▶ **Work to complete**
Restate the records in their entirety, word for word.
Content starts
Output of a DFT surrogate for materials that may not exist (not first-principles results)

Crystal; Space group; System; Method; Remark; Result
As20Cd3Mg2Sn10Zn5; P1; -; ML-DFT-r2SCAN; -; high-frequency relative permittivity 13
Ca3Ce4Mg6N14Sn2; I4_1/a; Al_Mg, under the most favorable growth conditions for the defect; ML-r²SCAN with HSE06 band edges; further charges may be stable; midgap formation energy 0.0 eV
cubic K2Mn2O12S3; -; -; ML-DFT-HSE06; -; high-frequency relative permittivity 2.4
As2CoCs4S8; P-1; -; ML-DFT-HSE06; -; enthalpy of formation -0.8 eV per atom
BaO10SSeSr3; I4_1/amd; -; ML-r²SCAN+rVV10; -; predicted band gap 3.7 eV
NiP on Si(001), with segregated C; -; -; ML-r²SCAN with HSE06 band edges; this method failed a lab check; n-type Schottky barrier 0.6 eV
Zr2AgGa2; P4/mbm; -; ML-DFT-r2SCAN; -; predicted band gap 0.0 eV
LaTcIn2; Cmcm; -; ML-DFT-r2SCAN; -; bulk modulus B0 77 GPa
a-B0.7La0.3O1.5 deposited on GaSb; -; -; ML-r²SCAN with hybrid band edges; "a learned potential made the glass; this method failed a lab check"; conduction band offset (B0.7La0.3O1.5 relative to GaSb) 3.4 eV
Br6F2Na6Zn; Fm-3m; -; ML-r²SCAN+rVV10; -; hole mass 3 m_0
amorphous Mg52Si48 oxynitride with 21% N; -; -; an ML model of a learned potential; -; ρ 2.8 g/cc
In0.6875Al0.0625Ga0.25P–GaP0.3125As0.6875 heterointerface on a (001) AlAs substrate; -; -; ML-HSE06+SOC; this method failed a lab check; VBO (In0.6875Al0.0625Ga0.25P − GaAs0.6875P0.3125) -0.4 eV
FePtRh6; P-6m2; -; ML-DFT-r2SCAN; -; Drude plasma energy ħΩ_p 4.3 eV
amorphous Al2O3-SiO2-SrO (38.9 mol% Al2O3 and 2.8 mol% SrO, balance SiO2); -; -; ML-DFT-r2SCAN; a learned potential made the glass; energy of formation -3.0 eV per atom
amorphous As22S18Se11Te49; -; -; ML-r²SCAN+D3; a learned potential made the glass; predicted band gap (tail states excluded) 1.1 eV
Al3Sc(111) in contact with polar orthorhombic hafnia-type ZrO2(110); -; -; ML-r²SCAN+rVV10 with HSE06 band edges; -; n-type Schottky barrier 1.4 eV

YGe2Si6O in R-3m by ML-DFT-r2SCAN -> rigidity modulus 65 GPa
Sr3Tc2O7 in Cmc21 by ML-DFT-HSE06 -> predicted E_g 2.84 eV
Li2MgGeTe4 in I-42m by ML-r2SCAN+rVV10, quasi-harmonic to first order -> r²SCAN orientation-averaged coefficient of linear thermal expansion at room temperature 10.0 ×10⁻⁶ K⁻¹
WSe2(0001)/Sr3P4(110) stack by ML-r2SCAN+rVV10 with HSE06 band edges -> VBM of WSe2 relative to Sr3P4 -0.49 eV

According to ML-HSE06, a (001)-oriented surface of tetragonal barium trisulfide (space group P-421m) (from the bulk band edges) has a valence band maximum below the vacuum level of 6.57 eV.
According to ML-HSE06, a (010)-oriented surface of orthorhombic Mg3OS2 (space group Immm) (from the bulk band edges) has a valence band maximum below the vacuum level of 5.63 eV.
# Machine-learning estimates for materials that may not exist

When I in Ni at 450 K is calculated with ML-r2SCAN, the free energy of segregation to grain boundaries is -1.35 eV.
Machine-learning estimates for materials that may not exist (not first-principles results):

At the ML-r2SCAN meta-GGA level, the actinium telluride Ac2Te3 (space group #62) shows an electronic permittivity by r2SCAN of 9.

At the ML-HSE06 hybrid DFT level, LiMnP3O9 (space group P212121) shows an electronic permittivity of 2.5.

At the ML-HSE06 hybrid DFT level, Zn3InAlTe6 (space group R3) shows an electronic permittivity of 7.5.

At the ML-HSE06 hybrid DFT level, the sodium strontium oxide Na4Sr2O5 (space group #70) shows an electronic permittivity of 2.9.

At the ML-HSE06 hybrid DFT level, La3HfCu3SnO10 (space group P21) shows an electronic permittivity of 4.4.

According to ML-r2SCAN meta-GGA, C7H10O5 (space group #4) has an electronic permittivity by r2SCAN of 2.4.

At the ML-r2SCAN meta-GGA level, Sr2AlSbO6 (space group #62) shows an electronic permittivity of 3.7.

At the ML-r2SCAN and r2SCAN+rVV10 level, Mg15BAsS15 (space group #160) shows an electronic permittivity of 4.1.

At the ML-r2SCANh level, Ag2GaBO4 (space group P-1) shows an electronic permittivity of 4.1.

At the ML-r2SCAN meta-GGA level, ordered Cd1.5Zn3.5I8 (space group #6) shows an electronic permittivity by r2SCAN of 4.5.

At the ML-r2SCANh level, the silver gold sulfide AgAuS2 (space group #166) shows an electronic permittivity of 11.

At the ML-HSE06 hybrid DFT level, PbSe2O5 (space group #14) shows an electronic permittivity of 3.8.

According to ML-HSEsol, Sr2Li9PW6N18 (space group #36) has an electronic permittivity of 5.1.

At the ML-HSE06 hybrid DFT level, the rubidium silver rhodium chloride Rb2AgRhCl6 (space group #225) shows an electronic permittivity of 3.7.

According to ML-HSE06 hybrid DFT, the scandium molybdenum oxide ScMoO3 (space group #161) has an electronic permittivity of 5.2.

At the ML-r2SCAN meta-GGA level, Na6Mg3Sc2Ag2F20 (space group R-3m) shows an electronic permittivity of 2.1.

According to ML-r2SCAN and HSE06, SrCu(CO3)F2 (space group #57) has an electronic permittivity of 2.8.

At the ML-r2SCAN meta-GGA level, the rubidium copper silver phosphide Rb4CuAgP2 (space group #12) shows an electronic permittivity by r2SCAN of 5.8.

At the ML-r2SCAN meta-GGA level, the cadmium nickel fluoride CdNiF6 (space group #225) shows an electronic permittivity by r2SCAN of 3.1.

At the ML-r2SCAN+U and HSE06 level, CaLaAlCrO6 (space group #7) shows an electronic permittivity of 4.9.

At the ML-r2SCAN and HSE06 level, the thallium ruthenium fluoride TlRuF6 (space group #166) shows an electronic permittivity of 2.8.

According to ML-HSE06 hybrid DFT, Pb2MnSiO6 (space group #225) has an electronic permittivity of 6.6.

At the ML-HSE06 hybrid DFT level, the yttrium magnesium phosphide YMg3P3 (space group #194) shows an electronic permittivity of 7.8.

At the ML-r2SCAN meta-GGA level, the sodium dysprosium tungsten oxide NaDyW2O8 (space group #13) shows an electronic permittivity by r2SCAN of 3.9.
Content ends
▶ **Exercise solution**
Output of a DFT surrogate for materials that may not exist (not first-principles results)

Crystal; Space group; System; Method; Remark; Result
As20Cd3Mg2Sn10Zn5; P1; -; ML-DFT-r2SCAN; -; high-frequency relative permittivity 13
Ca3Ce4Mg6N14Sn2; I4_1/a; Al_Mg, under the most favorable growth conditions for the defect; ML-r²SCAN with HSE06 band edges; further charges may be stable; midgap formation energy 0.0 eV
cubic K2Mn2O12S3; -; -; ML-DFT-HSE06; -; high-frequency relative permittivity 2.4
As2CoCs4S8; P-1; -; ML-DFT-HSE06; -; enthalpy of formation -0.8 eV per atom
BaO10SSeSr3; I4_1/amd; -; ML-r²SCAN+rVV10; -; predicted band gap 3.7 eV
NiP on Si(001), with segregated C; -; -; ML-r²SCAN with HSE06 band edges; this method failed a lab check; n-type Schottky barrier 0.6 eV
Zr2AgGa2; P4/mbm; -; ML-DFT-r2SCAN; -; predicted band gap 0.0 eV
LaTcIn2; Cmcm; -; ML-DFT-r2SCAN; -; bulk modulus B0 77 GPa
a-B0.7La0.3O1.5 deposited on GaSb; -; -; ML-r²SCAN with hybrid band edges; "a learned potential made the glass; this method failed a lab check"; conduction band offset (B0.7La0.3O1.5 relative to GaSb) 3.4 eV
Br6F2Na6Zn; Fm-3m; -; ML-r²SCAN+rVV10; -; hole mass 3 m_0
amorphous Mg52Si48 oxynitride with 21% N; -; -; an ML model of a learned potential; -; ρ 2.8 g/cc
In0.6875Al0.0625Ga0.25P–GaP0.3125As0.6875 heterointerface on a (001) AlAs substrate; -; -; ML-HSE06+SOC; this method failed a lab check; VBO (In0.6875Al0.0625Ga0.25P − GaAs0.6875P0.3125) -0.4 eV
FePtRh6; P-6m2; -; ML-DFT-r2SCAN; -; Drude plasma energy ħΩ_p 4.3 eV
amorphous Al2O3-SiO2-SrO (38.9 mol% Al2O3 and 2.8 mol% SrO, balance SiO2); -; -; ML-DFT-r2SCAN; a learned potential made the glass; energy of formation -3.0 eV per atom
amorphous As22S18Se11Te49; -; -; ML-r²SCAN+D3; a learned potential made the glass; predicted band gap (tail states excluded) 1.1 eV
Al3Sc(111) in contact with polar orthorhombic hafnia-type ZrO2(110); -; -; ML-r²SCAN+rVV10 with HSE06 band edges; -; n-type Schottky barrier 1.4 eV

YGe2Si6O in R-3m by ML-DFT-r2SCAN -> rigidity modulus 65 GPa
Sr3Tc2O7 in Cmc21 by ML-DFT-HSE06 -> predicted E_g 2.84 eV
Li2MgGeTe4 in I-42m by ML-r2SCAN+rVV10, quasi-harmonic to first order -> r²SCAN orientation-averaged coefficient of linear thermal expansion at room temperature 10.0 ×10⁻⁶ K⁻¹
WSe2(0001)/Sr3P4(110) stack by ML-r2SCAN+rVV10 with HSE06 band edges -> VBM of WSe2 relative to Sr3P4 -0.49 eV

According to ML-HSE06, a (001)-oriented surface of tetragonal barium trisulfide (space group P-421m) (from the bulk band edges) has a valence band maximum below the vacuum level of 6.57 eV.
According to ML-HSE06, a (010)-oriented surface of orthorhombic Mg3OS2 (space group Immm) (from the bulk band edges) has a valence band maximum below the vacuum level of 5.63 eV.
# Machine-learning estimates for materials that may not exist

When I in Ni at 450 K is calculated with ML-r2SCAN, the free energy of segregation to grain boundaries is -1.35 eV.
Machine-learning estimates for materials that may not exist (not first-principles results):

At the ML-r2SCAN meta-GGA level, the actinium telluride Ac2Te3 (space group #62) shows an electronic permittivity by r2SCAN of 9.

At the ML-HSE06 hybrid DFT level, LiMnP3O9 (space group P212121) shows an electronic permittivity of 2.5.

At the ML-HSE06 hybrid DFT level, Zn3InAlTe6 (space group R3) shows an electronic permittivity of 7.5.

At the ML-HSE06 hybrid DFT level, the sodium strontium oxide Na4Sr2O5 (space group #70) shows an electronic permittivity of 2.9.

At the ML-HSE06 hybrid DFT level, La3HfCu3SnO10 (space group P21) shows an electronic permittivity of 4.4.

According to ML-r2SCAN meta-GGA, C7H10O5 (space group #4) has an electronic permittivity by r2SCAN of 2.4.

At the ML-r2SCAN meta-GGA level, Sr2AlSbO6 (space group #62) shows an electronic permittivity of 3.7.

At the ML-r2SCAN and r2SCAN+rVV10 level, Mg15BAsS15 (space group #160) shows an electronic permittivity of 4.1.

At the ML-r2SCANh level, Ag2GaBO4 (space group P-1) shows an electronic permittivity of 4.1.

At the ML-r2SCAN meta-GGA level, ordered Cd1.5Zn3.5I8 (space group #6) shows an electronic permittivity by r2SCAN of 4.5.

At the ML-r2SCANh level, the silver gold sulfide AgAuS2 (space group #166) shows an electronic permittivity of 11.

At the ML-HSE06 hybrid DFT level, PbSe2O5 (space group #14) shows an electronic permittivity of 3.8.

According to ML-HSEsol, Sr2Li9PW6N18 (space group #36) has an electronic permittivity of 5.1.

At the ML-HSE06 hybrid DFT level, the rubidium silver rhodium chloride Rb2AgRhCl6 (space group #225) shows an electronic permittivity of 3.7.

According to ML-HSE06 hybrid DFT, the scandium molybdenum oxide ScMoO3 (space group #161) has an electronic permittivity of 5.2.

At the ML-r2SCAN meta-GGA level, Na6Mg3Sc2Ag2F20 (space group R-3m) shows an electronic permittivity of 2.1.

According to ML-r2SCAN and HSE06, SrCu(CO3)F2 (space group #57) has an electronic permittivity of 2.8.

At the ML-r2SCAN meta-GGA level, the rubidium copper silver phosphide Rb4CuAgP2 (space group #12) shows an electronic permittivity by r2SCAN of 5.8.

At the ML-r2SCAN meta-GGA level, the cadmium nickel fluoride CdNiF6 (space group #225) shows an electronic permittivity by r2SCAN of 3.1.

At the ML-r2SCAN+U and HSE06 level, CaLaAlCrO6 (space group #7) shows an electronic permittivity of 4.9.

At the ML-r2SCAN and HSE06 level, the thallium ruthenium fluoride TlRuF6 (space group #166) shows an electronic permittivity of 2.8.

According to ML-HSE06 hybrid DFT, Pb2MnSiO6 (space group #225) has an electronic permittivity of 6.6.

At the ML-HSE06 hybrid DFT level, the yttrium magnesium phosphide YMg3P3 (space group #194) shows an electronic permittivity of 7.8.

At the ML-r2SCAN meta-GGA level, the sodium dysprosium tungsten oxide NaDyW2O8 (space group #13) shows an electronic permittivity by r2SCAN of 3.9.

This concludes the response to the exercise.